> _INSTRUCTIONS TO FOLLOW_
Take the lines below between the one holding "wurtzite ZnO (space" and the one holding "orthorhombic perovskite O₃SnSr", inclusive, and copy them exactly. Add nothing.

------

Computed values

Mg₃N₂ (space group Ia-3, cubic), Pm replacing Mg (Pm_{Mg}) by r2SCAN with HSE06 band edges (remark: 4f levels left out) -> (+/0) defect level above the top of the valence band 2.72 eV, donor ionization energy (+/0) 0.03 eV
Ge₂O₆Si (space group C2/c, monoclinic), Sb replacing Ge (Sb_{Ge}) by r2SCAN with HSE06 band edges -> (+/0) defect level above the top of the valence band 3.24 eV, donor ionization energy (+/0) 2.66 eV, acceptor ionization energy (0/-) 3.47 eV, (0/-) defect level below the bottom of the conduction band 2.43 eV
Ca2ZnN2 (space group I4/mmm), interstitial Ca by HSE06 (remark: further charges may be stable) -> (2+/+) defect level above the top of the valence band 0.70 eV, (2+/+) defect level below the bottom of the conduction band 0.95 eV
F₂OPt (space group Pca2₁, orthorhombic), native Pt interstitial (Ptᵢ) by r2SCAN+rVV10 with HSE06 band edges (remark: further charges may be stable) -> (3+/2+) defect level above the top of the valence band 0.46 eV, (3+/2+) defect level below the bottom of the conduction band 1.96 eV
Sr6SeS5 (space group C2/m), Fe on Sr's site, site 8j at 0.25 0.33 0.75 by r2SCAN+rVV10 with HSE06 band edges -> (+/0) defect level above the top of the valence band 1.22 eV, donor ionization energy (+/0) 2.14 eV, acceptor ionization energy (0/-) 2.77 eV, (0/-) defect level below the bottom of the conduction band 0.58 eV
h-BN (space group P63/mmc), P on N's site by r2SCAN+rVV10 with HSE06 band edges -> (+/0) defect level above the top of the valence band 0.71 eV, donor ionization energy (+/0) 4.80 eV, acceptor ionization energy (0/-) 4.86 eV, (0/-) defect level below the bottom of the conduction band 0.66 eV, (-/2-) defect level above the top of the valence band 5.47 eV, (-/2-) defect level below the bottom of the conduction band 0.05 eV
O₆ScY₃ (space group Ia-3, cubic), Mg replacing Y (Mg_{Y}) by HSE06 -> (+/-) defect level above the top of the valence band 1.13 eV, (+/-) defect level below the bottom of the conduction band 4.24 eV
Al₄O₇Sr (space group C2/c, monoclinic), Li replacing Sr (Li_{Sr}) by HSE06 (remark: further charges may be stable) -> acceptor ionization energy (0/-) 0.80 eV, (0/-) defect level below the bottom of the conduction band 4.75 eV
CdHg₃S₄ (space group Pmn2₁, orthorhombic), S vacancy defect (Vac_{S}), site 2a at 0 0.83 0.13 by DD-RSH-CAM (remark: further charges may be stable) -> (2+/0) defect level above the top of the valence band 1.01 eV, (2+/0) defect level below the bottom of the conduction band 0.11 eV
diamond cubic Si (space group Fd-3m), Bi on Si's site next to interstitial Cl by HSE06 (remark: Bi_Si–Cl_i(+2) is lower with its parts further apart) -> (2+/0) defect level above the top of the valence band 0.58 eV, (2+/0) defect level below the bottom of the conduction band 0.56 eV
4H-SiC (space group P63mc), Ge on C's site, site 2b at 1/3 2/3 0.44 by HSE06 -> (2+/+) defect level above the top of the valence band 0.04 eV, (2+/+) defect level below the bottom of the conduction band 3.10 eV, (+/0) defect level above the top of the valence band 0.43 eV, donor ionization energy (+/0) 2.71 eV
2H-Se₂W (space group P6₃/mmc, hexagonal), Ag replacing W (Ag_{W}) by HSE06 -> (+/0) defect level above the top of the valence band 0.21 eV, donor ionization energy (+/0) 1.31 eV, acceptor ionization energy (0/-) 0.69 eV, (0/-) defect level below the bottom of the conduction band 0.83 eV, (-/2-) defect level above the top of the valence band 1.25 eV, (-/2-) defect level below the bottom of the conduction band 0.27 eV
S₂Se₄W₃ (space group P-6m2, hexagonal), N replacing S (N_{S}) by r2SCAN+rVV10 with HSE06 band edges (remark: The perfect crystal gains by a distortion that a defect or a carrier set off in another calculation, so it is probably unstable at 0 K, and these numbers are for the undistorted form) -> acceptor ionization energy (0/-) 0.22 eV, (0/-) defect level below the bottom of the conduction band 0.86 eV
Cu2HgSiS4 (space group Pmn21), F on S's site, site 4b at 0.22 0.84 0.14 by HSE06 (remark: further charges may be stable) -> (+/-) defect level above the top of the valence band 1.52 eV, (+/-) defect level below the bottom of the conduction band 0.11 eV
wurtzite ZnO (space group P63mc), Cu on Zn's site next to a vacancy of Zn by PBE0 -> (+/0) defect level above the top of the valence band 0.74 eV, acceptor ionization energy (0/-) 1.11 eV, (-/2-) defect level above the top of the valence band 1.53 eV
orthorhombic perovskite O₃SnSr (space group Pnma, orthorhombic), N replacing O (N_{O}), site 8d at 0.22 0.54 0.72 by r2SCAN with HSE06 band edges -> (+/0) defect level above the top of the valence band 1.37 eV, donor ionization energy (+/0) 2.16 eV, acceptor ionization energy (0/-) 2.43 eV, (0/-) defect level below the bottom of the conduction band 1.10 eV
Se₃SiY (space group P2₁/c, monoclinic), Si vacancy defect (Vac_{Si}) by r2SCAN with HSE06 band edges (remark: further charges may be stable) -> (+/0) defect level above the top of the valence band 0.36 eV, donor ionization energy (+/0) 2.36 eV, (0/2-) defect level above the top of the valence band 1.09 eV, (0/2-) defect level below the bottom of the conduction band 1.63 eV, (2-/3-) defect level above the top of the valence band 2.35 eV, (2-/3-) defect level below the bottom of the conduction band 0.37 eV
AlCuSe₄Zn₂ (space group I-42m, tetragonal), Li replacing Zn (Li_{Zn}) by r2SCAN with HSE06 band edges -> acceptor ionization energy (0/-) 0.11 eV, (0/-) defect level below the bottom of the conduction band 2.13 eV
Cd₂Mg₂Se₃Te (space group C2, monoclinic), Te vacancy defect (Vac_{Te}) by DD-RSH-CAM (remark: further charges may be stable) -> (2+/0) defect level above the top of the valence band 1.76 eV, (2+/0) defect level below the bottom of the conduction band 1.26 eV
InAlSb2 (space group R3m), interstitial H by r2SCAN+rVV10 with HSE06 band edges -> (+/-) defect level above the top of the valence band 0.31 eV, (+/-) defect level below the bottom of the conduction band 0.85 eV
rutile GeO₂, native Ge interstitial (Geᵢ) by HSE06 (remark: further charges may be stable) -> (4+/2+) defect level above the top of the valence band 2.44 eV, (4+/2+) defect level below the bottom of the conduction band 1.29 eV, (2+/+) defect level above the top of the valence band 3.65 eV, (2+/+) defect level below the bottom of the conduction band 0.09 eV, (+/0) defect level above the top of the valence band 3.71 eV, donor ionization energy (+/0) 0.02 eV
Ag₂AlGaS₄ (space group I-4, tetragonal), Ga on the Ag site (Ga_{Ag}), site 2a at 0 0 0 by r2SCAN with HSE06 band edges (remark: further charges may be stable) -> (2+/+) defect level above the top of the valence band 1.43 eV, (2+/+) defect level below the bottom of the conduction band 1.28 eV, (+/0) defect level above the top of the valence band 1.51 eV, donor ionization energy (+/0) 1.20 eV
AgBiCl₂S (space group Cmcm, orthorhombic), Bi on the Ag site (Bi_{Ag}) by HSE06 (remark: further charges may be stable) -> (2+/+) defect level above the top of the valence band 1.91 eV, (2+/+) defect level below the bottom of the conduction band 0.05 eV
CdClS₂Sb (space group Pnma, orthorhombic), H in an interstitial position (Hᵢ) by HSE06 -> (+/-) defect level above the top of the valence band 1.79 eV, (+/-) defect level below the bottom of the conduction band 0.61 eV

------

> _RESPONSE BELOW_
wurtzite ZnO (space group P63mc), Cu on Zn's site next to a vacancy of Zn by PBE0 -> (+/0) defect level above the top of the valence band 0.74 eV, acceptor ionization energy (0/-) 1.11 eV, (-/2-) defect level above the top of the valence band 1.53 eV
orthorhombic perovskite O₃SnSr (space group Pnma, orthorhombic), N replacing O (N_{O}), site 8d at 0.22 0.54 0.72 by r2SCAN with HSE06 band edges -> (+/0) defect level above the top of the valence band 1.37 eV, donor ionization energy (+/0) 2.16 eV, acceptor ionization energy (0/-) 2.43 eV, (0/-) defect level below the bottom of the conduction band 1.10 eV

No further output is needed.